Task goal. Please write out all of the entries exactly as they appear.
═══ Data for processing
Relaxed structures from a DFT study of CHCC adsorbed on Co(0001)

They can include metastable forms and reference structures, such as a clean host or a free molecule. Learned potentials proposed many of the starting structures, and made any amorphous part.

A slab (C3Co64H, net moment 102.5 μB), relaxed in rev-vdW-DF2 with the first 32 atoms held:
68
Lattice="9.913 0 0 -4.9565 8.5849 0 0 0 22.5" pbc="T T F"
Co 0 1.431 6
Co 2.478 1.431 6
Co 4.957 1.431 6
Co 7.435 1.431 6
Co -1.239 3.577 6
Co 1.239 3.577 6
Co 3.717 3.577 6
Co 6.196 3.577 6
Co -2.478 5.723 6
Co 0 5.723 6
Co 2.478 5.723 6
Co 4.957 5.723 6
Co -3.717 7.87 6
Co -1.239 7.87 6
Co 1.239 7.87 6
Co 3.717 7.87 6
Co 1.239 0.715 8.001
Co 3.717 0.715 8.001
Co 6.196 0.715 8.001
Co 8.674 0.715 8.001
Co 0 2.862 8.001
Co 2.478 2.862 8.001
Co 4.957 2.862 8.001
Co 7.435 2.862 8.001
Co -1.239 5.008 8.001
Co 1.239 5.008 8.001
Co 3.717 5.008 8.001
Co 6.196 5.008 8.001
Co -2.478 7.154 8.001
Co 0 7.154 8.001
Co 2.478 7.154 8.001
Co 4.957 7.154 8.001
Co 2.505 1.435 10.011
Co 4.97 1.429 10.031
Co 7.447 1.427 10.046
Co -1.236 3.573 10.04
Co 1.237 3.565 10.041
Co 3.726 3.58 10.027
Co 6.204 3.576 10.04
Co -2.474 5.728 10.041
Co 0.003 5.719 10.033
Co 2.483 5.721 10.027
Co 4.969 5.72 10.031
Co -3.704 7.868 10.047
Co -1.243 7.863 10.044
Co 1.24 7.868 10.03
Co 3.723 7.878 10.043
Co 0.003 1.423 10.063
Co 3.757 0.719 11.964
Co 6.202 0.707 11.974
Co 1.339 0.819 12.021
Co -0.015 2.873 12.03
Co 2.505 2.89 11.957
Co 4.956 2.861 11.971
Co 7.419 2.867 11.975
Co -1.236 5.003 11.967
Co 1.236 4.999 11.966
Co 3.714 5.012 11.964
Co 6.196 4.988 11.98
Co -0.005 7.146 11.97
Co 2.45 7.143 11.962
Co 4.881 7.099 12.012
Co 8.61 0.708 12.084
Co -2.439 7.119 12.076
C -3.708 7.76 13.239
C 0.246 0.069 13.468
C -0.074 1.426 13.461
H -0.075 2.047 14.369

A slab (C3Co64H, net moment 102.5 μB), relaxed in rev-vdW-DF2 with the first 32 atoms held:
68
Lattice="9.913 0 0 -4.9565 8.5849 0 0 0 22.5" pbc="T T F"
Co 0 1.431 6
Co 2.478 1.431 6
Co 4.957 1.431 6
Co 7.435 1.431 6
Co -1.239 3.577 6
Co 1.239 3.577 6
Co 3.717 3.577 6
Co 6.196 3.577 6
Co -2.478 5.723 6
Co 0 5.723 6
Co 2.478 5.723 6
Co 4.957 5.723 6
Co -3.717 7.87 6
Co -1.239 7.87 6
Co 1.239 7.87 6
Co 3.717 7.87 6
Co 1.239 0.715 8.001
Co 3.717 0.715 8.001
Co 6.196 0.715 8.001
Co 8.674 0.715 8.001
Co 0 2.862 8.001
Co 2.478 2.862 8.001
Co 4.957 2.862 8.001
Co 7.435 2.862 8.001
Co -1.239 5.008 8.001
Co 1.239 5.008 8.001
Co 3.717 5.008 8.001
Co 6.196 5.008 8.001
Co -2.478 7.154 8.001
Co 0 7.154 8.001
Co 2.478 7.154 8.001
Co 4.957 7.154 8.001
Co 0.012 1.427 10.031
Co 2.482 1.435 10.042
Co 4.96 1.427 10.033
Co 7.439 1.428 10.027
Co -1.234 3.586 10.043
Co 1.253 3.575 10.047
Co 3.713 3.571 10.044
Co 6.197 3.576 10.031
Co -2.466 5.72 10.046
Co 2.505 5.727 10.011
Co 4.97 5.722 10.031
Co -3.709 7.868 10.04
Co -1.235 7.865 10.041
Co 1.237 7.858 10.041
Co 3.726 7.873 10.027
Co 0.003 5.715 10.063
Co 1.24 0.696 11.98
Co 3.72 0.71 11.967
Co 6.192 0.707 11.966
Co 8.671 0.72 11.964
Co -0.075 2.806 12.012
Co 4.952 2.854 11.97
Co 7.407 2.85 11.963
Co 3.757 5.012 11.963
Co 6.203 5 11.974
Co 1.339 5.111 12.021
Co -2.494 7.159 11.975
Co -0.014 7.165 12.03
Co 2.505 7.183 11.957
Co 4.956 7.154 11.971
Co 2.518 2.826 12.076
Co -1.303 5 12.084
C 1.249 3.467 13.238
C 0.246 4.361 13.466
C -0.072 5.719 13.46
H -0.069 6.338 14.368

A slab (C3Co64H, net moment 103 μB), relaxed in rev-vdW-DF2 with the first 32 atoms held:
68
Lattice="9.913 0 0 -4.9565 8.5849 0 0 0 22.5" pbc="T T F"
Co 0 1.431 6
Co 2.478 1.431 6
Co 4.957 1.431 6
Co 7.435 1.431 6
Co -1.239 3.577 6
Co 1.239 3.577 6
Co 3.717 3.577 6
Co 6.196 3.577 6
Co -2.478 5.723 6
Co 0 5.723 6
Co 2.478 5.723 6
Co 4.957 5.723 6
Co -3.717 7.87 6
Co -1.239 7.87 6
Co 1.239 7.87 6
Co 3.717 7.87 6
Co 1.239 0.715 8.001
Co 3.717 0.715 8.001
Co 6.196 0.715 8.001
Co 8.674 0.715 8.001
Co 0 2.862 8.001
Co 2.478 2.862 8.001
Co 4.957 2.862 8.001
Co 7.435 2.862 8.001
Co -1.239 5.008 8.001
Co 1.239 5.008 8.001
Co 3.717 5.008 8.001
Co 6.196 5.008 8.001
Co -2.478 7.154 8.001
Co 0 7.154 8.001
Co 2.478 7.154 8.001
Co 4.957 7.154 8.001
Co 0.01 1.434 10.02
Co 2.48 1.424 10.049
Co 7.445 1.433 10.03
Co -1.241 3.579 10.035
Co 1.236 3.574 10.009
Co 6.197 3.576 10.028
Co -2.477 5.729 10.042
Co 0.006 5.717 10.028
Co 2.484 5.718 10.031
Co 4.959 5.722 10.033
Co -1.24 7.856 10.038
Co 1.243 7.869 10.026
Co 3.722 7.87 10.033
Co 4.969 1.442 10.054
Co 3.725 3.569 10.062
Co -3.714 7.878 10.065
Co 3.843 0.614 12.026
Co 6.246 0.698 11.973
Co 8.691 0.71 11.967
Co -0.015 2.859 11.958
Co 2.422 2.895 12.025
Co 7.434 2.857 11.97
Co -1.24 5.009 11.969
Co 1.246 4.991 11.958
Co 3.716 5.019 11.985
Co 6.195 5.013 11.966
Co 0.031 7.115 11.964
Co 2.482 7.146 11.965
Co 4.937 7.142 11.975
Co -2.494 7.157 12.044
Co 1.19 0.702 12.079
Co 4.989 2.893 12.09
C 3.752 2.265 13.296
C 2.385 0.016 13.494
C 2.764 1.357 13.487
H -2.594 7.99 14.407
══════
Written reply.
Relaxed structures from a DFT study of CHCC adsorbed on Co(0001)

They can include metastable forms and reference structures, such as a clean host or a free molecule. Learned potentials proposed many of the starting structures, and made any amorphous part.

A slab (C3Co64H, net moment 102.5 μB), relaxed in rev-vdW-DF2 with the first 32 atoms held:
68
Lattice="9.913 0 0 -4.9565 8.5849 0 0 0 22.5" pbc="T T F"
Co 0 1.431 6
Co 2.478 1.431 6
Co 4.957 1.431 6
Co 7.435 1.431 6
Co -1.239 3.577 6
Co 1.239 3.577 6
Co 3.717 3.577 6
Co 6.196 3.577 6
Co -2.478 5.723 6
Co 0 5.723 6
Co 2.478 5.723 6
Co 4.957 5.723 6
Co -3.717 7.87 6
Co -1.239 7.87 6
Co 1.239 7.87 6
Co 3.717 7.87 6
Co 1.239 0.715 8.001
Co 3.717 0.715 8.001
Co 6.196 0.715 8.001
Co 8.674 0.715 8.001
Co 0 2.862 8.001
Co 2.478 2.862 8.001
Co 4.957 2.862 8.001
Co 7.435 2.862 8.001
Co -1.239 5.008 8.001
Co 1.239 5.008 8.001
Co 3.717 5.008 8.001
Co 6.196 5.008 8.001
Co -2.478 7.154 8.001
Co 0 7.154 8.001
Co 2.478 7.154 8.001
Co 4.957 7.154 8.001
Co 2.505 1.435 10.011
Co 4.97 1.429 10.031
Co 7.447 1.427 10.046
Co -1.236 3.573 10.04
Co 1.237 3.565 10.041
Co 3.726 3.58 10.027
Co 6.204 3.576 10.04
Co -2.474 5.728 10.041
Co 0.003 5.719 10.033
Co 2.483 5.721 10.027
Co 4.969 5.72 10.031
Co -3.704 7.868 10.047
Co -1.243 7.863 10.044
Co 1.24 7.868 10.03
Co 3.723 7.878 10.043
Co 0.003 1.423 10.063
Co 3.757 0.719 11.964
Co 6.202 0.707 11.974
Co 1.339 0.819 12.021
Co -0.015 2.873 12.03
Co 2.505 2.89 11.957
Co 4.956 2.861 11.971
Co 7.419 2.867 11.975
Co -1.236 5.003 11.967
Co 1.236 4.999 11.966
Co 3.714 5.012 11.964
Co 6.196 4.988 11.98
Co -0.005 7.146 11.97
Co 2.45 7.143 11.962
Co 4.881 7.099 12.012
Co 8.61 0.708 12.084
Co -2.439 7.119 12.076
C -3.708 7.76 13.239
C 0.246 0.069 13.468
C -0.074 1.426 13.461
H -0.075 2.047 14.369

A slab (C3Co64H, net moment 102.5 μB), relaxed in rev-vdW-DF2 with the first 32 atoms held:
68
Lattice="9.913 0 0 -4.9565 8.5849 0 0 0 22.5" pbc="T T F"
Co 0 1.431 6
Co 2.478 1.431 6
Co 4.957 1.431 6
Co 7.435 1.431 6
Co -1.239 3.577 6
Co 1.239 3.577 6
Co 3.717 3.577 6
Co 6.196 3.577 6
Co -2.478 5.723 6
Co 0 5.723 6
Co 2.478 5.723 6
Co 4.957 5.723 6
Co -3.717 7.87 6
Co -1.239 7.87 6
Co 1.239 7.87 6
Co 3.717 7.87 6
Co 1.239 0.715 8.001
Co 3.717 0.715 8.001
Co 6.196 0.715 8.001
Co 8.674 0.715 8.001
Co 0 2.862 8.001
Co 2.478 2.862 8.001
Co 4.957 2.862 8.001
Co 7.435 2.862 8.001
Co -1.239 5.008 8.001
Co 1.239 5.008 8.001
Co 3.717 5.008 8.001
Co 6.196 5.008 8.001
Co -2.478 7.154 8.001
Co 0 7.154 8.001
Co 2.478 7.154 8.001
Co 4.957 7.154 8.001
Co 0.012 1.427 10.031
Co 2.482 1.435 10.042
Co 4.96 1.427 10.033
Co 7.439 1.428 10.027
Co -1.234 3.586 10.043
Co 1.253 3.575 10.047
Co 3.713 3.571 10.044
Co 6.197 3.576 10.031
Co -2.466 5.72 10.046
Co 2.505 5.727 10.011
Co 4.97 5.722 10.031
Co -3.709 7.868 10.04
Co -1.235 7.865 10.041
Co 1.237 7.858 10.041
Co 3.726 7.873 10.027
Co 0.003 5.715 10.063
Co 1.24 0.696 11.98
Co 3.72 0.71 11.967
Co 6.192 0.707 11.966
Co 8.671 0.72 11.964
Co -0.075 2.806 12.012
Co 4.952 2.854 11.97
Co 7.407 2.85 11.963
Co 3.757 5.012 11.963
Co 6.203 5 11.974
Co 1.339 5.111 12.021
Co -2.494 7.159 11.975
Co -0.014 7.165 12.03
Co 2.505 7.183 11.957
Co 4.956 7.154 11.971
Co 2.518 2.826 12.076
Co -1.303 5 12.084
C 1.249 3.467 13.238
C 0.246 4.361 13.466
C -0.072 5.719 13.46
H -0.069 6.338 14.368

A slab (C3Co64H, net moment 103 μB), relaxed in rev-vdW-DF2 with the first 32 atoms held:
68
Lattice="9.913 0 0 -4.9565 8.5849 0 0 0 22.5" pbc="T T F"
Co 0 1.431 6
Co 2.478 1.431 6
Co 4.957 1.431 6
Co 7.435 1.431 6
Co -1.239 3.577 6
Co 1.239 3.577 6
Co 3.717 3.577 6
Co 6.196 3.577 6
Co -2.478 5.723 6
Co 0 5.723 6
Co 2.478 5.723 6
Co 4.957 5.723 6
Co -3.717 7.87 6
Co -1.239 7.87 6
Co 1.239 7.87 6
Co 3.717 7.87 6
Co 1.239 0.715 8.001
Co 3.717 0.715 8.001
Co 6.196 0.715 8.001
Co 8.674 0.715 8.001
Co 0 2.862 8.001
Co 2.478 2.862 8.001
Co 4.957 2.862 8.001
Co 7.435 2.862 8.001
Co -1.239 5.008 8.001
Co 1.239 5.008 8.001
Co 3.717 5.008 8.001
Co 6.196 5.008 8.001
Co -2.478 7.154 8.001
Co 0 7.154 8.001
Co 2.478 7.154 8.001
Co 4.957 7.154 8.001
Co 0.01 1.434 10.02
Co 2.48 1.424 10.049
Co 7.445 1.433 10.03
Co -1.241 3.579 10.035
Co 1.236 3.574 10.009
Co 6.197 3.576 10.028
Co -2.477 5.729 10.042
Co 0.006 5.717 10.028
Co 2.484 5.718 10.031
Co 4.959 5.722 10.033
Co -1.24 7.856 10.038
Co 1.243 7.869 10.026
Co 3.722 7.87 10.033
Co 4.969 1.442 10.054
Co 3.725 3.569 10.062
Co -3.714 7.878 10.065
Co 3.843 0.614 12.026
Co 6.246 0.698 11.973
Co 8.691 0.71 11.967
Co -0.015 2.859 11.958
Co 2.422 2.895 12.025
Co 7.434 2.857 11.97
Co -1.24 5.009 11.969
Co 1.246 4.991 11.958
Co 3.716 5.019 11.985
Co 6.195 5.013 11.966
Co 0.031 7.115 11.964
Co 2.482 7.146 11.965
Co 4.937 7.142 11.975
Co -2.494 7.157 12.044
Co 1.19 0.702 12.079
Co 4.989 2.893 12.09
C 3.752 2.265 13.296
C 2.385 0.016 13.494
C 2.764 1.357 13.487
H -2.594 7.99 14.407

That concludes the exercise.